--- EXERCISE DIRECTIONS ---
The answer is to be the full listing, unchanged in every line.
(DATA SHOWN begins)
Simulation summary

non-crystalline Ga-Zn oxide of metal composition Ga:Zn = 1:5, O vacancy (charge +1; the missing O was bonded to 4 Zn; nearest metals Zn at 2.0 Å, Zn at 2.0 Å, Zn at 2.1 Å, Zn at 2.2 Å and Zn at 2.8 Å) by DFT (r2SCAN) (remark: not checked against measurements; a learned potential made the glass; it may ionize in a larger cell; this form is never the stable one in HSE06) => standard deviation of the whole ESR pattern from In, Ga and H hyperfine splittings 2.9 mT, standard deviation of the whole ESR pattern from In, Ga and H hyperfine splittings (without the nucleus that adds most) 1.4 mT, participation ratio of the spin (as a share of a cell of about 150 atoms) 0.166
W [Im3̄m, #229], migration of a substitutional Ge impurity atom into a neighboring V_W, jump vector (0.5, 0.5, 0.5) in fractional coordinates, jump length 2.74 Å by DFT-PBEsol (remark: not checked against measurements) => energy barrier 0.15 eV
(DATA SHOWN ends)
--- OUTPUT OF THE TASK ---
Simulation summary

non-crystalline Ga-Zn oxide of metal composition Ga:Zn = 1:5, O vacancy (charge +1; the missing O was bonded to 4 Zn; nearest metals Zn at 2.0 Å, Zn at 2.0 Å, Zn at 2.1 Å, Zn at 2.2 Å and Zn at 2.8 Å) by DFT (r2SCAN) (remark: not checked against measurements; a learned potential made the glass; it may ionize in a larger cell; this form is never the stable one in HSE06) => standard deviation of the whole ESR pattern from In, Ga and H hyperfine splittings 2.9 mT, standard deviation of the whole ESR pattern from In, Ga and H hyperfine splittings (without the nucleus that adds most) 1.4 mT, participation ratio of the spin (as a share of a cell of about 150 atoms) 0.166
W [Im3̄m, #229], migration of a substitutional Ge impurity atom into a neighboring V_W, jump vector (0.5, 0.5, 0.5) in fractional coordinates, jump length 2.74 Å by DFT-PBEsol (remark: not checked against measurements) => energy barrier 0.15 eV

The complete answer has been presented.